● **What is needed**: Would you reproduce exactly the lines below from the one holding "GeSi3C3Sn (P3m1, No." through the one holding "Pt2Al3 (P-3m1, No.", inclusive, and no others?
** Provided records follows **
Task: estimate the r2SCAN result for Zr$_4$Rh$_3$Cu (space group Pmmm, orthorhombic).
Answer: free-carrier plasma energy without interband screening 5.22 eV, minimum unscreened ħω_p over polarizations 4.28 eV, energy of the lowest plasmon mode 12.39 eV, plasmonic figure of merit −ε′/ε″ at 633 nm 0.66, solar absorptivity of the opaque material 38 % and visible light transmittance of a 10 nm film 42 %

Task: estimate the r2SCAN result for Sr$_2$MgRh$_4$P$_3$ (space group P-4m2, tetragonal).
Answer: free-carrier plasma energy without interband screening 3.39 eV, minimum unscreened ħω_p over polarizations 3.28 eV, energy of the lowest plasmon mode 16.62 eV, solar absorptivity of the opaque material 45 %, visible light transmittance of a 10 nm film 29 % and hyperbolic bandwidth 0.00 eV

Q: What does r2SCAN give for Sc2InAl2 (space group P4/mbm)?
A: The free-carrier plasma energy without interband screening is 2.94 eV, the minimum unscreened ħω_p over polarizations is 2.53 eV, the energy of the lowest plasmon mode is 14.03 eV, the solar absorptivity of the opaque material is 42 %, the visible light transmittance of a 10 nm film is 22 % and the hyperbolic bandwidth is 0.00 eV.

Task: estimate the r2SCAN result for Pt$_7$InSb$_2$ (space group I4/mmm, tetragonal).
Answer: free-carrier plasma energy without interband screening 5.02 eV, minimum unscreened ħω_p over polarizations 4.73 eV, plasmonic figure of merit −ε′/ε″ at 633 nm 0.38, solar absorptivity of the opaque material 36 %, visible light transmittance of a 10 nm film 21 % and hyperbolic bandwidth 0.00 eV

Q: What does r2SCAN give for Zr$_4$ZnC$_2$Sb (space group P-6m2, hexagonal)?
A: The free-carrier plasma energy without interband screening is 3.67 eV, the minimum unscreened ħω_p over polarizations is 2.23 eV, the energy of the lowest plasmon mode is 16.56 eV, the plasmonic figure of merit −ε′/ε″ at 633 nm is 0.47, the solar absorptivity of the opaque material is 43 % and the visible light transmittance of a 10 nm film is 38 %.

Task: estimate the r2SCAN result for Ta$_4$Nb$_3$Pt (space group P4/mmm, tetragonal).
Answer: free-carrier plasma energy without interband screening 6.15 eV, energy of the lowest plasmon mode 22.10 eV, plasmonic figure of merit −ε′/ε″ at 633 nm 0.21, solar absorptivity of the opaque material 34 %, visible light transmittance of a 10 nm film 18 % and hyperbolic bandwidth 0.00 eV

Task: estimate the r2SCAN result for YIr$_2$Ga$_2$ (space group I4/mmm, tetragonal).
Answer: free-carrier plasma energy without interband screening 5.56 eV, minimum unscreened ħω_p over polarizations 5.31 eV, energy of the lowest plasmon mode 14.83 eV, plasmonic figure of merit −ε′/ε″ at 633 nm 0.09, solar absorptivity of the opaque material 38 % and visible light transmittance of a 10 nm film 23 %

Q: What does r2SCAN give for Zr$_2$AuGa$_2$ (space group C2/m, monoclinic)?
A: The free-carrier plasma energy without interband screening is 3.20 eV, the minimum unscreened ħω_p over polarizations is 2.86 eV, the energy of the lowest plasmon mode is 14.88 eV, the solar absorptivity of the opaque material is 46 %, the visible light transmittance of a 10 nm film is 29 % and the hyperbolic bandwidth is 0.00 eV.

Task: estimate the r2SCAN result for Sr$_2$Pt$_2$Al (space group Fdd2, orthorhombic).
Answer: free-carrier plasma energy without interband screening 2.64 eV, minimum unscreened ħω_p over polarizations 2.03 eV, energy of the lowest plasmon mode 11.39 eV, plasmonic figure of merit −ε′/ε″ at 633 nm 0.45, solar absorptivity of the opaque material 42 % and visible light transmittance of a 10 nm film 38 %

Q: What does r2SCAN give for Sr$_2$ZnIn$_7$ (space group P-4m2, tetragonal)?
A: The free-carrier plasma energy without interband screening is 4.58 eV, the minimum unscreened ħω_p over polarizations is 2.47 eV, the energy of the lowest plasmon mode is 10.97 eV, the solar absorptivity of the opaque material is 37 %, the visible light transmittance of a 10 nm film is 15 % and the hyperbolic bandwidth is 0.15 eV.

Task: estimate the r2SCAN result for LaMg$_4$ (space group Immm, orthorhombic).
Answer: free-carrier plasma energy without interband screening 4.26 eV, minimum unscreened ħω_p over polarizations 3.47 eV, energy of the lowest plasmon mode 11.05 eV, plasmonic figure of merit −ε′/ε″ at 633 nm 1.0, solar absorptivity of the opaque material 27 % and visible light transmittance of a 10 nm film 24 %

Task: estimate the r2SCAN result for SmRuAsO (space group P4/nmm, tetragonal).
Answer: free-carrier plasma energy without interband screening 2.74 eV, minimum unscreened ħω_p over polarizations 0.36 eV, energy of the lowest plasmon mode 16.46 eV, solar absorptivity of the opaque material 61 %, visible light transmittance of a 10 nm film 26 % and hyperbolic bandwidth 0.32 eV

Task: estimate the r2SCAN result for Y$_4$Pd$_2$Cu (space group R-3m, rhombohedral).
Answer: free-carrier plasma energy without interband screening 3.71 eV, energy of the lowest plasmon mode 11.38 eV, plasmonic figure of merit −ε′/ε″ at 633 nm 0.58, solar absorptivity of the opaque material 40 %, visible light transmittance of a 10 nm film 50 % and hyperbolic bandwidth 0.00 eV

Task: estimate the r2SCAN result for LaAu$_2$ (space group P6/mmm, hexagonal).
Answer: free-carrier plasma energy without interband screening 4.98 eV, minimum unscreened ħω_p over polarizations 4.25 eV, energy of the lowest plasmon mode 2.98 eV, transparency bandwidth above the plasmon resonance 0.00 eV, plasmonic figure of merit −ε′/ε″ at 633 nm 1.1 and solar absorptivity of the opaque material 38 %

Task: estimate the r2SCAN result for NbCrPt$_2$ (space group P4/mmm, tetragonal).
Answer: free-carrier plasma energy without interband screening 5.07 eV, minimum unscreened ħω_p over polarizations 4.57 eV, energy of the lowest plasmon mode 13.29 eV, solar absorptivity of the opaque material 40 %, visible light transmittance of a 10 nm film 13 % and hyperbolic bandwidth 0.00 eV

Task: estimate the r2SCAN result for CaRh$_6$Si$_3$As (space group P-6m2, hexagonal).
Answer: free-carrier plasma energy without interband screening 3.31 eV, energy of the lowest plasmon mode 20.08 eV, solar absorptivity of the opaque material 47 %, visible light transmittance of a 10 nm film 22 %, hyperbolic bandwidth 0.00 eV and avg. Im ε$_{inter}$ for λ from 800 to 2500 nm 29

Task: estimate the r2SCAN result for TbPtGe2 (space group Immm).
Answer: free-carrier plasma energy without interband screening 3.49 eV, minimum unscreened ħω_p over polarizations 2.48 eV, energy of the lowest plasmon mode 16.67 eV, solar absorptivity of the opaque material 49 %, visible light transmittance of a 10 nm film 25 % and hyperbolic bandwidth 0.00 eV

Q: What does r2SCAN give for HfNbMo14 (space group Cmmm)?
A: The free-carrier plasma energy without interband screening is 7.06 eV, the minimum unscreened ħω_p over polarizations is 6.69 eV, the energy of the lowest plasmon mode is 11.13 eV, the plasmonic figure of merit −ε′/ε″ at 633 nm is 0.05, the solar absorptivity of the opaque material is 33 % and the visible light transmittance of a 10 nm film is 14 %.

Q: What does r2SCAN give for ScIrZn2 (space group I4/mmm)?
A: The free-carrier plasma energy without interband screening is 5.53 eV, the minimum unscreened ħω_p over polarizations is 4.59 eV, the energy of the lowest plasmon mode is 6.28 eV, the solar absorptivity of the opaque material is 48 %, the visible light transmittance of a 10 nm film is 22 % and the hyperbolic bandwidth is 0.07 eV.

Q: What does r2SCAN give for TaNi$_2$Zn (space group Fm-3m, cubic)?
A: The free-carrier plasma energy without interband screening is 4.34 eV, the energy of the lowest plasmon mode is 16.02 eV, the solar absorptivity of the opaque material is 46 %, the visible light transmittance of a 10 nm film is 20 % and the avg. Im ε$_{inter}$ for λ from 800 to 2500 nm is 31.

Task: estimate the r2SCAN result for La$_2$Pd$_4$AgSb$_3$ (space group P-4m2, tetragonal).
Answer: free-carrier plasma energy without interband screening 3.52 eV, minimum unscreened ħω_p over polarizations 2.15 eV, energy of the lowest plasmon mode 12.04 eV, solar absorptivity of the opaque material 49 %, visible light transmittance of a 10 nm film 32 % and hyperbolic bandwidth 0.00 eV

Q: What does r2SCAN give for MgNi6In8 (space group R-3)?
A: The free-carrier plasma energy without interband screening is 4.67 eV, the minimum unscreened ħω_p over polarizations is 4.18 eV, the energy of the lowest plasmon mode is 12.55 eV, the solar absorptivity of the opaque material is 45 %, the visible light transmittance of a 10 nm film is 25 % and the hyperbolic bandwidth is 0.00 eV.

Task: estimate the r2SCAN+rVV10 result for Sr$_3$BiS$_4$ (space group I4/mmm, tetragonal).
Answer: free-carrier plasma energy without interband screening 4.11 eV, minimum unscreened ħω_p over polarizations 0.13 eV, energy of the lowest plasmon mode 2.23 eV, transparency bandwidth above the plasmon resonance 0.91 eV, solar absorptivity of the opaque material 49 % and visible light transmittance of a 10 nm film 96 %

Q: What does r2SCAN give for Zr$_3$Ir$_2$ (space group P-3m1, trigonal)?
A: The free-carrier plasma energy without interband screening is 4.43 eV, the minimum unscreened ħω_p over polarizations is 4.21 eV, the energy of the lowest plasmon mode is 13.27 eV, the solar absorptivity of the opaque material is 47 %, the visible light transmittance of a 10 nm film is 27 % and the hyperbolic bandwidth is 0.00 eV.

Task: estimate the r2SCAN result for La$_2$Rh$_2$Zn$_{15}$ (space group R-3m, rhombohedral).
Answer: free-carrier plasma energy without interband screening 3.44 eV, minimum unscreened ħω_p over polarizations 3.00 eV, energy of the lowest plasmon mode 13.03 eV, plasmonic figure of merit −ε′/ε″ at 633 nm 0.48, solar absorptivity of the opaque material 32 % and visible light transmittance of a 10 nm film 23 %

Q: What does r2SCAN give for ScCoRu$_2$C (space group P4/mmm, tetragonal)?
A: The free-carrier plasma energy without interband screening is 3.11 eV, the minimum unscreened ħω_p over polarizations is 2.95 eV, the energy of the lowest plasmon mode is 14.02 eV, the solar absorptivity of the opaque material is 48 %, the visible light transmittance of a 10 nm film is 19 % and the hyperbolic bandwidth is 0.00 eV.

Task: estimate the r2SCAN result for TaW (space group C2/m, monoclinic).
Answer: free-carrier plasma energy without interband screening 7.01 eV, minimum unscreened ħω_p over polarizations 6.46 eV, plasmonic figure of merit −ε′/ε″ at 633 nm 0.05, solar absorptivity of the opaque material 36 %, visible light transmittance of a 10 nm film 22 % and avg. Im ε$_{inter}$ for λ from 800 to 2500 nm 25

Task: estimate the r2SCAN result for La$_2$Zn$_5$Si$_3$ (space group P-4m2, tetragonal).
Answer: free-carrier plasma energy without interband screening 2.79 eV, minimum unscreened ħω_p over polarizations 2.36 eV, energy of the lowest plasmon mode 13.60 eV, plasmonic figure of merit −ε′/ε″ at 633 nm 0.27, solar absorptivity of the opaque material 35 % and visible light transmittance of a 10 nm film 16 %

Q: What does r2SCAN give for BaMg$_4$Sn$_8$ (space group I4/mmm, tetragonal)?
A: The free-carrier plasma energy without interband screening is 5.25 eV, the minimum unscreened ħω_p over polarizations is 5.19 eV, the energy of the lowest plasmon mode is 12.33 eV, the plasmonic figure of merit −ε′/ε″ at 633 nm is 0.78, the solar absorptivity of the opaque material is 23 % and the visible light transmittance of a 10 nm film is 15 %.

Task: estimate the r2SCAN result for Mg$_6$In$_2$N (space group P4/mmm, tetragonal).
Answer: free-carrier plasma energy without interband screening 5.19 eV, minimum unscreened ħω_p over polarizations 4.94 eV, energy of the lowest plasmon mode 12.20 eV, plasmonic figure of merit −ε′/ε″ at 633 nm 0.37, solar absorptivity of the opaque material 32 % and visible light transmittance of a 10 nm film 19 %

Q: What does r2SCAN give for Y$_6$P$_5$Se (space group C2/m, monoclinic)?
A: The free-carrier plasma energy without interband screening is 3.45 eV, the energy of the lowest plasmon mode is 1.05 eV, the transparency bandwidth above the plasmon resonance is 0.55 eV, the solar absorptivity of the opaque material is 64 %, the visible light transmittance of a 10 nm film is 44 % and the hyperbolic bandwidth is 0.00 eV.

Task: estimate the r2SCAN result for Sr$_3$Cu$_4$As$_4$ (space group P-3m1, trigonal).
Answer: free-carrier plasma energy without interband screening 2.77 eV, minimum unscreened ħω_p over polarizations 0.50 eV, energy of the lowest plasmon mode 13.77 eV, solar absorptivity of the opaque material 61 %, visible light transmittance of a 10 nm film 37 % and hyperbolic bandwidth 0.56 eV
** End of Provided records **
** Provided records follows **
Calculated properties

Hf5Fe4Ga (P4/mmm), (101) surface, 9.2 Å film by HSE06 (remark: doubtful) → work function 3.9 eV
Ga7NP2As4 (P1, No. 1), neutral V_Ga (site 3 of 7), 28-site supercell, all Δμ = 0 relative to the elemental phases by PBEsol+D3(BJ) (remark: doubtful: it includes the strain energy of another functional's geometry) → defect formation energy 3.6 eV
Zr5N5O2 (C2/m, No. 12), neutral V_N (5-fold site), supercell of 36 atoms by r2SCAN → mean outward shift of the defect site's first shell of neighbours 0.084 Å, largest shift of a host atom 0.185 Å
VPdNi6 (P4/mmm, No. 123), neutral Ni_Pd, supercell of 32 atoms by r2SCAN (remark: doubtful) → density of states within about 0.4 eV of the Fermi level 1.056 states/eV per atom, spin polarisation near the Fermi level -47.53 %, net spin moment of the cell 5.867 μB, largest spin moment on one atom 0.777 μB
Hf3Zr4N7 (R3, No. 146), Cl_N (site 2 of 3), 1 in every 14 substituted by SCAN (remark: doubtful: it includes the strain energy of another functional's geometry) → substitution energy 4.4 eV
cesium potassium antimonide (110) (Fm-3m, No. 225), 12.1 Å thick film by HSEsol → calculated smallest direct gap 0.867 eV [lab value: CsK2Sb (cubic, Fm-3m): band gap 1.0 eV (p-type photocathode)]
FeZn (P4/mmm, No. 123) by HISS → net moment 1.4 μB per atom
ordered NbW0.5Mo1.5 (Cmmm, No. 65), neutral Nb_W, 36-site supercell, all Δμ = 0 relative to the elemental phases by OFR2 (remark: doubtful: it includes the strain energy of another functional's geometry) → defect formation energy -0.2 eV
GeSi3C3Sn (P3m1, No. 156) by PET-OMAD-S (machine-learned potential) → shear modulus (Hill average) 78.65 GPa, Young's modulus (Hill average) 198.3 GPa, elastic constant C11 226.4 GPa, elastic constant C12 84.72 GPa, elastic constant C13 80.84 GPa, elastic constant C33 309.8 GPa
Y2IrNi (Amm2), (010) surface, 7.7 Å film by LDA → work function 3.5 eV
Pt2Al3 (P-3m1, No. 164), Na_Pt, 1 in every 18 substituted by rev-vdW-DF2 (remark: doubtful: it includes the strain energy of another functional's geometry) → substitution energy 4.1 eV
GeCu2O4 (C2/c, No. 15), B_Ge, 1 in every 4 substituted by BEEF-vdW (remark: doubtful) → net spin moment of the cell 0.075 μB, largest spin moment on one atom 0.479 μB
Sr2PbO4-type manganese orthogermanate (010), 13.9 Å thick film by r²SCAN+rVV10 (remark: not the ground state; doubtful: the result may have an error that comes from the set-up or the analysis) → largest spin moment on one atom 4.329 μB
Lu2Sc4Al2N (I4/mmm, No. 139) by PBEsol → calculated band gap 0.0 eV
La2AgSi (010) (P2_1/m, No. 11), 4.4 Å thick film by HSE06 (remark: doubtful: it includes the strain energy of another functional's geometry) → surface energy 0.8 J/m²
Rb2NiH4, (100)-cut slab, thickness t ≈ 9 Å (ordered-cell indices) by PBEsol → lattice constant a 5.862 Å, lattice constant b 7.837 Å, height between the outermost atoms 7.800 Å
** End of Provided records **
** Provided records follows **
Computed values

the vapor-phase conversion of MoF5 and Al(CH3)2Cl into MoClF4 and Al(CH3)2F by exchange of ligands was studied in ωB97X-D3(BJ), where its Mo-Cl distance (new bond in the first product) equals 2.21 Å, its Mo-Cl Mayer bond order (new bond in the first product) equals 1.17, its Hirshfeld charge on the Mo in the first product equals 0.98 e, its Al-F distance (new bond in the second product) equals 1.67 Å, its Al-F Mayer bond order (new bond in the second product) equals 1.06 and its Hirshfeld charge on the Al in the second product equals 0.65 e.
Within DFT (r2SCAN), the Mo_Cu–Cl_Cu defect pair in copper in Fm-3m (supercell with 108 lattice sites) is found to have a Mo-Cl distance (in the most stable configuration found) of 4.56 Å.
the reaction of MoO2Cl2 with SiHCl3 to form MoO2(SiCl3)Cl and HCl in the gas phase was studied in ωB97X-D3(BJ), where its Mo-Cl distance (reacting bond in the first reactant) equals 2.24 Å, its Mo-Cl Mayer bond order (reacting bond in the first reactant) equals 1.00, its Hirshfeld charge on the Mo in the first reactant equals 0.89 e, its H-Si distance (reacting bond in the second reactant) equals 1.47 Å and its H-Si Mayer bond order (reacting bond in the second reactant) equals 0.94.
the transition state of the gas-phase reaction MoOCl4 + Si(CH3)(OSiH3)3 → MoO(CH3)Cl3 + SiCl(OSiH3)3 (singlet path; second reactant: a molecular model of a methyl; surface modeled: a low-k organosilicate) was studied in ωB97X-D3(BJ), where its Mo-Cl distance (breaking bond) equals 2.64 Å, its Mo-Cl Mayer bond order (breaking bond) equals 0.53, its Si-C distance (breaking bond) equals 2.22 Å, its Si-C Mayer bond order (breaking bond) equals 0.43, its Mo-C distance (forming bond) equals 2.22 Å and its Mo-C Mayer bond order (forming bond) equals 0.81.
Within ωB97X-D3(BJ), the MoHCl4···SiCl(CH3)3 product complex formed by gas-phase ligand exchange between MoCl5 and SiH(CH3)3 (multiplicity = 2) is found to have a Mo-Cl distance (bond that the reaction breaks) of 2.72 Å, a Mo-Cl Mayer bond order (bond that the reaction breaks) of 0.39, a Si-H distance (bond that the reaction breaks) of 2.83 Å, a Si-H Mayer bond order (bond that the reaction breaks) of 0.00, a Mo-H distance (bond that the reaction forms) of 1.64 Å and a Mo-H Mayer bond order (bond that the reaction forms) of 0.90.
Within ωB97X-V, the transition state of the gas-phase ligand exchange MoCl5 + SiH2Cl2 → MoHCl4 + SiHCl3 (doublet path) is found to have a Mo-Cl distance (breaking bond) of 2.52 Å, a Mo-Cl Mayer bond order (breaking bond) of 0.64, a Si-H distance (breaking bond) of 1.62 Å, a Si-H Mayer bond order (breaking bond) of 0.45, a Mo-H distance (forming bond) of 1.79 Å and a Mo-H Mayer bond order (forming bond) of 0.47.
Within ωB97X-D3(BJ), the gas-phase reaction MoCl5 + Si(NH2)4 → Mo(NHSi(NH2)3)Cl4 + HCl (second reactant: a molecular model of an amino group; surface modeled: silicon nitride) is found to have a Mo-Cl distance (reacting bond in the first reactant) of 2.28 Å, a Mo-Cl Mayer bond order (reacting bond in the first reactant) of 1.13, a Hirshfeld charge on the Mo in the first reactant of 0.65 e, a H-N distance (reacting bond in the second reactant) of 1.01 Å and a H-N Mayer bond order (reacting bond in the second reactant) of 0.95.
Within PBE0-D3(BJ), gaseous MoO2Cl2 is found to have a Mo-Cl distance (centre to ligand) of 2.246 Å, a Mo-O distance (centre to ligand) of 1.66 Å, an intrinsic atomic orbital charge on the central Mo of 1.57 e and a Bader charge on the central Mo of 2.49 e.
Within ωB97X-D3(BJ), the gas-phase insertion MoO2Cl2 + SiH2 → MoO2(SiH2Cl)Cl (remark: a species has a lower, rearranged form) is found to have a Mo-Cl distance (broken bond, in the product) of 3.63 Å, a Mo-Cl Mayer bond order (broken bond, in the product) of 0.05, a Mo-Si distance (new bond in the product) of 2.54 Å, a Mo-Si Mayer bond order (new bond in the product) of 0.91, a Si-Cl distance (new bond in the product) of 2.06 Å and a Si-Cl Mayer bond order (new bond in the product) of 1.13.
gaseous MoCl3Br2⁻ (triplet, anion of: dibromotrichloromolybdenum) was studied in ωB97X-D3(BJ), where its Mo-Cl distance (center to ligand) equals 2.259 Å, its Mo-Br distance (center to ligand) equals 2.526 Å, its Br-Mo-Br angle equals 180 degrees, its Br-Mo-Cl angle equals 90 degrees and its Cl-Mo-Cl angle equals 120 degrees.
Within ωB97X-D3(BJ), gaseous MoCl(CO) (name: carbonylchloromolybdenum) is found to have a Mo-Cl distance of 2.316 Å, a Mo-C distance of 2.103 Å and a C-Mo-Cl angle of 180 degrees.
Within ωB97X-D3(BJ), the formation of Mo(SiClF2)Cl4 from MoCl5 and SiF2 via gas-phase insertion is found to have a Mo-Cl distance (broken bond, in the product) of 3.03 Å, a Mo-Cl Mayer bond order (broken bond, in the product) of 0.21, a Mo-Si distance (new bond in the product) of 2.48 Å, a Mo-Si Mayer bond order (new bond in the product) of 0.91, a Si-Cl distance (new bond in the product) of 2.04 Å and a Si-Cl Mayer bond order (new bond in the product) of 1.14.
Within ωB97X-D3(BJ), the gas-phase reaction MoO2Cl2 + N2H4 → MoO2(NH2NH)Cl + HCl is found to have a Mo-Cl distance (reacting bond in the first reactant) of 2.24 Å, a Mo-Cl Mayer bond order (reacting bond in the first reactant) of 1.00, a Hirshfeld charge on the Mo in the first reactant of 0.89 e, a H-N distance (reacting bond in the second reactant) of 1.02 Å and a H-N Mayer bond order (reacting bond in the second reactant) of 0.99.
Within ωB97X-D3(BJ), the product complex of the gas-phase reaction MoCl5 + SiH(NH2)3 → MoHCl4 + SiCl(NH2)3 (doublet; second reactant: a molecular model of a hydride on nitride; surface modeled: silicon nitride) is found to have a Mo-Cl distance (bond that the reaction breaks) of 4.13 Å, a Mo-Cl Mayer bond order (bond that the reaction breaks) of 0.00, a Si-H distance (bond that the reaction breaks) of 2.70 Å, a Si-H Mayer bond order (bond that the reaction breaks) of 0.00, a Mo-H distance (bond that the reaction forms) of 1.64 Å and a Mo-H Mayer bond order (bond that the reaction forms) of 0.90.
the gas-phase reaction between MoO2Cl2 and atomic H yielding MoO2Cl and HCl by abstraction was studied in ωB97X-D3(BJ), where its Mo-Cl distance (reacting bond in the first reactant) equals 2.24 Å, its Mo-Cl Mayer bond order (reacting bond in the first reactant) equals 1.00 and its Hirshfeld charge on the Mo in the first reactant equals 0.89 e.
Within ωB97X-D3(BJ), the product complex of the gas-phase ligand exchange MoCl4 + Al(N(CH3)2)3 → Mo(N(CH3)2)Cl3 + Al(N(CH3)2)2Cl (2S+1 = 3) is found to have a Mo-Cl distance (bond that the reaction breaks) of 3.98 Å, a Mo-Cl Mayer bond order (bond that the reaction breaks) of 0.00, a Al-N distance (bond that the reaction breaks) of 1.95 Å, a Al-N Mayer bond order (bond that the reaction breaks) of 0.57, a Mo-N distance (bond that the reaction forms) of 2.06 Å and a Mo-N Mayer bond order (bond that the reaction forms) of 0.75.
** End of Provided records **
● **Exercise result**:
GeSi3C3Sn (P3m1, No. 156) by PET-OMAD-S (machine-learned potential) → shear modulus (Hill average) 78.65 GPa, Young's modulus (Hill average) 198.3 GPa, elastic constant C11 226.4 GPa, elastic constant C12 84.72 GPa, elastic constant C13 80.84 GPa, elastic constant C33 309.8 GPa
Y2IrNi (Amm2), (010) surface, 7.7 Å film by LDA → work function 3.5 eV
Pt2Al3 (P-3m1, No. 164), Na_Pt, 1 in every 18 substituted by rev-vdW-DF2 (remark: doubtful: it includes the strain energy of another functional's geometry) → substitution energy 4.1 eV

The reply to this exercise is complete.